(Instructions to follow) Within the listing, how many lines hold the word "valence"? Give the number by itself.

═════ Provided material ═════

Be3GaSc4C7 (P3m1) by ML-DFT-r2SCAN → states at Fermi level 0.196 per eV per atom
MgScInCl6 (P312) by ML-r2SCAN + spin-orbit coupling → valence spin splitting 0.00 meV
TlCaCo2Cl8 (P-1) by ML-r2SCAN+U+rVV10 shifted to the HSE06 gap → birefringence at long wavelengths 0.40
ScCo2Cu (Fm-3m) by ML-DFT-r2SCAN → universal anisotropy index 1.73
melt-quenched amorphous Hf–Lu–O (19.8 at.% Hf, 16.2 at.% Lu and 64 at.% O) by ML-r2SCAN+rVV10 (remark: a learned potential made the glass) → mean bond length 2.164 Å
ScNiSi in contact with ZnS (110) by ML-r2SCAN with HSE06 band edges (remark: this method failed a lab check) → hole barrier 2.24 eV
nitrogen oxide trifluoride (P1) by ML-r2SCAN+rVV10 → cohesive energy 2.70 eV/atom
MgNiVO(NO4)2 (Pnma) by ML-r2SCAN+U and HSE06 → ionic permittivity 3.23
HgFe(SeCN)4 (I-4) by ML-DFT-r2SCAN → distance to the next conduction band of its spin 0.36 eV
ZnSrCa2Sb2O (I4mm), temp. 300 K by ML-r2SCAN+rVV10 → tunnelling percent of conductivity 4.4
SrV2F6 (C2/m), temp. 300 K by ML-r2SCAN+U → lattice thermal diffusivity 1.48 mm²/s
MgHfIrZn (F-43m) by ML-DFT-r2SCAN → states at the Fermi level 0.505 per eV per atom
C3H11GeOSi (C2/c) by ML-r2SCAN+rVV10 shifted to the HSE06 gap → efficiency of an ideal solar cell 0.5 μm thick by direct absorption 0.0 %
SrAl4O7 (Pnma) by ML-r2SCAN shifted to the HSE06 gap → birefringence at 589 nm 0.0115
Ca3Ti6O12N2 (P-3) by ML-DFT-r2SCAN → vibrational free energy (100 K) 68.4 meV/atom
Bi2S2ICl (Pmm2) by ML-r2SCAN+rVV10 → vibrational free energy (1000 K) -495 meV/atom
BaMg2Pd3 (P6/mmm) by ML-DFT-r2SCAN → highest plasma frequency 6.39 eV
SrY2Pd3 (P4/mmm) by ML-DFT-r2SCAN → longitudinal sound speed 3.91 km/s
BaY2Ag2Al7 (P-1) by ML-DFT-r2SCAN → interband ε2 (1.25 eV) 29.7
Co2IrPt2 (I4/mmm) by ML-DFT-r2SCAN → cohesive energy 5.67 eV/atom
BaNiRhBi2 (P321) by ML-DFT-r2SCAN → resistivity times mean free path along best axis 20.7 ×10⁻¹⁶ Ω m²
In3Ru2PdAl3 (P-62m) by ML-DFT-r2SCAN → states at Fermi level with spin-orbit coupling 0.381 per eV per atom
C2H6CsN4O4P (Fdd2) by ML-r2SCAN and r2SCAN+rVV10 → highest polar longitudinal frequency 3669 cm-1
Y5InRh4 (Pmmm) by ML-DFT-r2SCAN → elastic constant (C11) 143 GPa
Sr2CaCu (Pnma) by ML-DFT-r2SCAN → formation energy with spin-orbit coupling -0.02 eV/atom
Mo3B8 (P6/mmm) by ML-DFT-r2SCAN → states at Fermi level 0.290 per eV per atom
Sc2CoSi3 (P6/mmm) by ML-DFT-r2SCAN → resistivity times mean free path along best axis 16.5 ×10⁻¹⁶ Ω m²
ErTaO4 (P2/c) by ML-PBE0 → density 9.4 g/cm³
dicalcium magnesium disilicate (P-421m) by ML-DFT-r2SCAN → universal anisotropy index 0.71
Fe5Cr3O16 (Cm) by ML-DFT-HSE06 → estimated least direct gap 1.73 eV
Ba2RhAg (C2/m) by ML-DFT-r2SCAN → resistivity times mean free path along worst axis 95 ×10⁻¹⁶ Ω m²
ZnSn(BO3)2 (R-3) by ML-DFT-r2SCAN → vibrational free energy (50 K) 99.8 meV/atom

1. Mg3Al3Sb5 (P1): ML-r²SCAN electronic permittivity by r2SCAN 9
2. MgTiO3 (R-3c), interstitial Mg: ML-r2SCAN with HSE06 band edges (remark: further charges may be stable) transition level above valence band (+1/0) 4.1 eV
3. Al2PbO5 (Cmcm): ML-r²SCAN hole mass 1.6 m_e
4. Cs4Zr5O12 (R-3m): ML-r2SCAN+rVV10 hole mass 4 m_e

# Estimates from a network trained on simulations for materials that may not exist

We ran ML-r2SCAN+rVV10 with HSE06 band edges on F substituting for Te in digallium pentatelluride (Cmc2₁) (in the growth that favours it most) (remark: further charges may be stable) and found that its defect formation energy at mid-gap is 1.19 eV.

Approximate values from a learned model for possibly hypothetical materials (not calculations)

When Zn(0001) on Li2CO3(001) (zabuyelite structure) is calculated with ML-r2SCAN+rVV10 with HSE06 band edges, the electron barrier is 3.57 eV.
When glassy Sr–Fe–Co (37 at.% Sr, 33 at.% Fe and 30 at.% Co) is calculated with ML-r²SCAN (remark: a learned potential made the glass; the modulus is about 15% above a fully relaxed glass's), the Young's modulus is 36.0 GPa.
When V9GaGeSi (#25) is calculated with ML-r²SCAN, the bulk modulus is 184 GPa.
We ran ML-HSE on Sn substituting for Bi in Sr2ZnBiP (#11) (remark: further charges may be stable) and found that its transition level above valence band (0/-1) is 0.02 eV.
Within ML-r²SCAN, Sr5AuPd4 in Pmma is found to have an imaginary part of the interband dielectric function at 1.5 eV of 21.0.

═════

(Answer area) 3